▸ Work request: Your response should consist of every line below, reproduced without alteration.

Collected data entries
━━━━

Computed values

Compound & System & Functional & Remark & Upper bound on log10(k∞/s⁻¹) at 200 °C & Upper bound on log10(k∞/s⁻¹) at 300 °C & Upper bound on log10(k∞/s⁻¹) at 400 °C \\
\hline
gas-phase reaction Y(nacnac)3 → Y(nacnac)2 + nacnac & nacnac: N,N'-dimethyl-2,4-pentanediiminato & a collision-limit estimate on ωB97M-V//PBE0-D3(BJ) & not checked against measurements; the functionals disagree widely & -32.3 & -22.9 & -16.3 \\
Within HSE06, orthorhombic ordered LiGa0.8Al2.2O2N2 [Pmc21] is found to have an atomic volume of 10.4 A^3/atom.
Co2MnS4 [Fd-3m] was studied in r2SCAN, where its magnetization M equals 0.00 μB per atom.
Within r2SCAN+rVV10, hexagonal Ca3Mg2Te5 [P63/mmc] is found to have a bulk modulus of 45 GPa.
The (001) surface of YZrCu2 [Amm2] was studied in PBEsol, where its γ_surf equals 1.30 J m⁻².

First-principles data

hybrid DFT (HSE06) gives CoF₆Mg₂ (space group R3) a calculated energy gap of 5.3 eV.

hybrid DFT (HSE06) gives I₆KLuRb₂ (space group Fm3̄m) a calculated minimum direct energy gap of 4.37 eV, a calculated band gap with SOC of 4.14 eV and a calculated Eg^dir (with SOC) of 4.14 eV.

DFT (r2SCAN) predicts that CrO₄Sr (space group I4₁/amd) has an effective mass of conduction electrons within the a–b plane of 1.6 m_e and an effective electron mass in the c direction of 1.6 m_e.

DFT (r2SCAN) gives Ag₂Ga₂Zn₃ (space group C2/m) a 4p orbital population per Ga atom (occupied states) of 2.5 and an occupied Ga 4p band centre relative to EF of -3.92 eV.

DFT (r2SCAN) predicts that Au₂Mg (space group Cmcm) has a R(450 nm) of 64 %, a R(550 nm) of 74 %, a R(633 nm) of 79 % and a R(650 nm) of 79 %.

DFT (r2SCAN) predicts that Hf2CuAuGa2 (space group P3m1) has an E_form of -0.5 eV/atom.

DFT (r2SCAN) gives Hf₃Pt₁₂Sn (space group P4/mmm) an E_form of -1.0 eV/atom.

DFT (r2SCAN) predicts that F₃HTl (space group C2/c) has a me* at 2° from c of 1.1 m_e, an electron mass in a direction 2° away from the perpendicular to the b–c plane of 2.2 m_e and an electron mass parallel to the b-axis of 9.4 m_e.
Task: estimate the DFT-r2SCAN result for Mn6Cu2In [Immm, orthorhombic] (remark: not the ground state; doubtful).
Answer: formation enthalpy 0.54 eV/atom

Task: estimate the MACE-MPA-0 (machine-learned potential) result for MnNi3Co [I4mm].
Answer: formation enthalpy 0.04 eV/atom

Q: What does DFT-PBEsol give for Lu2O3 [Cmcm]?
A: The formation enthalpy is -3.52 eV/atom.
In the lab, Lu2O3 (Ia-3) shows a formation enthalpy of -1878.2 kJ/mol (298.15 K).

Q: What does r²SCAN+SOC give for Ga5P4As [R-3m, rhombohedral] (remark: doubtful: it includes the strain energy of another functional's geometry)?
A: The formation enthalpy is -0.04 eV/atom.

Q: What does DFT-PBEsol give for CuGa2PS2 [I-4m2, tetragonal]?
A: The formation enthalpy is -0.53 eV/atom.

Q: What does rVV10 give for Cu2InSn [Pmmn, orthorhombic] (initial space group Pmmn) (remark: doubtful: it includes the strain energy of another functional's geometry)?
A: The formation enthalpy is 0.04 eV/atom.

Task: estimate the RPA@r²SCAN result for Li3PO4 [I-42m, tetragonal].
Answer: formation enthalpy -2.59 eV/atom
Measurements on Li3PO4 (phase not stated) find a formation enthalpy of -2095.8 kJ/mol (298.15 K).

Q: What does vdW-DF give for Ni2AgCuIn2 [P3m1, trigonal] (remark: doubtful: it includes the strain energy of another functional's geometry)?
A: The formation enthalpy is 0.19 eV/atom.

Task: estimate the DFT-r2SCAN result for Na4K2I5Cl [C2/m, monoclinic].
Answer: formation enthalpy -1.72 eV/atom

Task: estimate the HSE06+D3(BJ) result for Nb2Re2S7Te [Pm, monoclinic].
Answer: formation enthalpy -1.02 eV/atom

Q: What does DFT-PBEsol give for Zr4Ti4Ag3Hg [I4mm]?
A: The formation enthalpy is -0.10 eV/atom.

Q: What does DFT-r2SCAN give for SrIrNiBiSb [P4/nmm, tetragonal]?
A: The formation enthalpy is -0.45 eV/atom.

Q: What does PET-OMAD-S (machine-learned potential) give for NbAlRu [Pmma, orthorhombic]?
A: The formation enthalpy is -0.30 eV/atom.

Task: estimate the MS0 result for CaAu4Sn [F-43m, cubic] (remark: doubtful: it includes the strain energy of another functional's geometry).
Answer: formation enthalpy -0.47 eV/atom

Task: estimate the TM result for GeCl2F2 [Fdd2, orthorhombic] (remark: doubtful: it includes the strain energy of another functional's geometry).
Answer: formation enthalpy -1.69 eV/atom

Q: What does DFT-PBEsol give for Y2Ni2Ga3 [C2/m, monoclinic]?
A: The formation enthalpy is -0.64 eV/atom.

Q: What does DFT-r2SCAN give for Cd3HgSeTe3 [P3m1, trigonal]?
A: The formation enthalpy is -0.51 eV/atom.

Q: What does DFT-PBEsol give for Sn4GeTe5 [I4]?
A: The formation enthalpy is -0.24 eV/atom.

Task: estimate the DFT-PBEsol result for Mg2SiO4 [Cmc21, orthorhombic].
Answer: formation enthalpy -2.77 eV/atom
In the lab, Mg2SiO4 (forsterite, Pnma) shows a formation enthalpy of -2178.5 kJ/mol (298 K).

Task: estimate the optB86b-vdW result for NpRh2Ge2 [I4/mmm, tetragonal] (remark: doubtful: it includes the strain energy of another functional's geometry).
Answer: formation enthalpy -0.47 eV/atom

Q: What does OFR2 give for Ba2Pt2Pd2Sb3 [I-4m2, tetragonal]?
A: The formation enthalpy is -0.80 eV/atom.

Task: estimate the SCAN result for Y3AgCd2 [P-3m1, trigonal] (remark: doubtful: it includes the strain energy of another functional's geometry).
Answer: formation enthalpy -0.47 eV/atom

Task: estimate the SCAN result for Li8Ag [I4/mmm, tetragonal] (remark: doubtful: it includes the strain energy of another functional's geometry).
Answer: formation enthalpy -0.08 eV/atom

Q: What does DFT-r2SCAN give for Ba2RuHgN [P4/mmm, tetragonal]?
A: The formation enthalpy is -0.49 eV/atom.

━━━━

▸ Answer to this problem:
Computed values

Compound & System & Functional & Remark & Upper bound on log10(k∞/s⁻¹) at 200 °C & Upper bound on log10(k∞/s⁻¹) at 300 °C & Upper bound on log10(k∞/s⁻¹) at 400 °C \\
\hline
gas-phase reaction Y(nacnac)3 → Y(nacnac)2 + nacnac & nacnac: N,N'-dimethyl-2,4-pentanediiminato & a collision-limit estimate on ωB97M-V//PBE0-D3(BJ) & not checked against measurements; the functionals disagree widely & -32.3 & -22.9 & -16.3 \\
Within HSE06, orthorhombic ordered LiGa0.8Al2.2O2N2 [Pmc21] is found to have an atomic volume of 10.4 A^3/atom.
Co2MnS4 [Fd-3m] was studied in r2SCAN, where its magnetization M equals 0.00 μB per atom.
Within r2SCAN+rVV10, hexagonal Ca3Mg2Te5 [P63/mmc] is found to have a bulk modulus of 45 GPa.
The (001) surface of YZrCu2 [Amm2] was studied in PBEsol, where its γ_surf equals 1.30 J m⁻².

First-principles data

hybrid DFT (HSE06) gives CoF₆Mg₂ (space group R3) a calculated energy gap of 5.3 eV.

hybrid DFT (HSE06) gives I₆KLuRb₂ (space group Fm3̄m) a calculated minimum direct energy gap of 4.37 eV, a calculated band gap with SOC of 4.14 eV and a calculated Eg^dir (with SOC) of 4.14 eV.

DFT (r2SCAN) predicts that CrO₄Sr (space group I4₁/amd) has an effective mass of conduction electrons within the a–b plane of 1.6 m_e and an effective electron mass in the c direction of 1.6 m_e.

DFT (r2SCAN) gives Ag₂Ga₂Zn₃ (space group C2/m) a 4p orbital population per Ga atom (occupied states) of 2.5 and an occupied Ga 4p band centre relative to EF of -3.92 eV.

DFT (r2SCAN) predicts that Au₂Mg (space group Cmcm) has a R(450 nm) of 64 %, a R(550 nm) of 74 %, a R(633 nm) of 79 % and a R(650 nm) of 79 %.

DFT (r2SCAN) predicts that Hf2CuAuGa2 (space group P3m1) has an E_form of -0.5 eV/atom.

DFT (r2SCAN) gives Hf₃Pt₁₂Sn (space group P4/mmm) an E_form of -1.0 eV/atom.

DFT (r2SCAN) predicts that F₃HTl (space group C2/c) has a me* at 2° from c of 1.1 m_e, an electron mass in a direction 2° away from the perpendicular to the b–c plane of 2.2 m_e and an electron mass parallel to the b-axis of 9.4 m_e.
Task: estimate the DFT-r2SCAN result for Mn6Cu2In [Immm, orthorhombic] (remark: not the ground state; doubtful).
Answer: formation enthalpy 0.54 eV/atom

Task: estimate the MACE-MPA-0 (machine-learned potential) result for MnNi3Co [I4mm].
Answer: formation enthalpy 0.04 eV/atom

Q: What does DFT-PBEsol give for Lu2O3 [Cmcm]?
A: The formation enthalpy is -3.52 eV/atom.
In the lab, Lu2O3 (Ia-3) shows a formation enthalpy of -1878.2 kJ/mol (298.15 K).

Q: What does r²SCAN+SOC give for Ga5P4As [R-3m, rhombohedral] (remark: doubtful: it includes the strain energy of another functional's geometry)?
A: The formation enthalpy is -0.04 eV/atom.

Q: What does DFT-PBEsol give for CuGa2PS2 [I-4m2, tetragonal]?
A: The formation enthalpy is -0.53 eV/atom.

Q: What does rVV10 give for Cu2InSn [Pmmn, orthorhombic] (initial space group Pmmn) (remark: doubtful: it includes the strain energy of another functional's geometry)?
A: The formation enthalpy is 0.04 eV/atom.

Task: estimate the RPA@r²SCAN result for Li3PO4 [I-42m, tetragonal].
Answer: formation enthalpy -2.59 eV/atom
Measurements on Li3PO4 (phase not stated) find a formation enthalpy of -2095.8 kJ/mol (298.15 K).

Q: What does vdW-DF give for Ni2AgCuIn2 [P3m1, trigonal] (remark: doubtful: it includes the strain energy of another functional's geometry)?
A: The formation enthalpy is 0.19 eV/atom.

Task: estimate the DFT-r2SCAN result for Na4K2I5Cl [C2/m, monoclinic].
Answer: formation enthalpy -1.72 eV/atom

Task: estimate the HSE06+D3(BJ) result for Nb2Re2S7Te [Pm, monoclinic].
Answer: formation enthalpy -1.02 eV/atom

Q: What does DFT-PBEsol give for Zr4Ti4Ag3Hg [I4mm]?
A: The formation enthalpy is -0.10 eV/atom.

Q: What does DFT-r2SCAN give for SrIrNiBiSb [P4/nmm, tetragonal]?
A: The formation enthalpy is -0.45 eV/atom.

Q: What does PET-OMAD-S (machine-learned potential) give for NbAlRu [Pmma, orthorhombic]?
A: The formation enthalpy is -0.30 eV/atom.

Task: estimate the MS0 result for CaAu4Sn [F-43m, cubic] (remark: doubtful: it includes the strain energy of another functional's geometry).
Answer: formation enthalpy -0.47 eV/atom

Task: estimate the TM result for GeCl2F2 [Fdd2, orthorhombic] (remark: doubtful: it includes the strain energy of another functional's geometry).
Answer: formation enthalpy -1.69 eV/atom

Q: What does DFT-PBEsol give for Y2Ni2Ga3 [C2/m, monoclinic]?
A: The formation enthalpy is -0.64 eV/atom.

Q: What does DFT-r2SCAN give for Cd3HgSeTe3 [P3m1, trigonal]?
A: The formation enthalpy is -0.51 eV/atom.

Q: What does DFT-PBEsol give for Sn4GeTe5 [I4]?
A: The formation enthalpy is -0.24 eV/atom.

Task: estimate the DFT-PBEsol result for Mg2SiO4 [Cmc21, orthorhombic].
Answer: formation enthalpy -2.77 eV/atom
In the lab, Mg2SiO4 (forsterite, Pnma) shows a formation enthalpy of -2178.5 kJ/mol (298 K).

Task: estimate the optB86b-vdW result for NpRh2Ge2 [I4/mmm, tetragonal] (remark: doubtful: it includes the strain energy of another functional's geometry).
Answer: formation enthalpy -0.47 eV/atom

Q: What does OFR2 give for Ba2Pt2Pd2Sb3 [I-4m2, tetragonal]?
A: The formation enthalpy is -0.80 eV/atom.

Task: estimate the SCAN result for Y3AgCd2 [P-3m1, trigonal] (remark: doubtful: it includes the strain energy of another functional's geometry).
Answer: formation enthalpy -0.47 eV/atom

Task: estimate the SCAN result for Li8Ag [I4/mmm, tetragonal] (remark: doubtful: it includes the strain energy of another functional's geometry).
Answer: formation enthalpy -0.08 eV/atom

Q: What does DFT-r2SCAN give for Ba2RuHgN [P4/mmm, tetragonal]?
A: The formation enthalpy is -0.49 eV/atom.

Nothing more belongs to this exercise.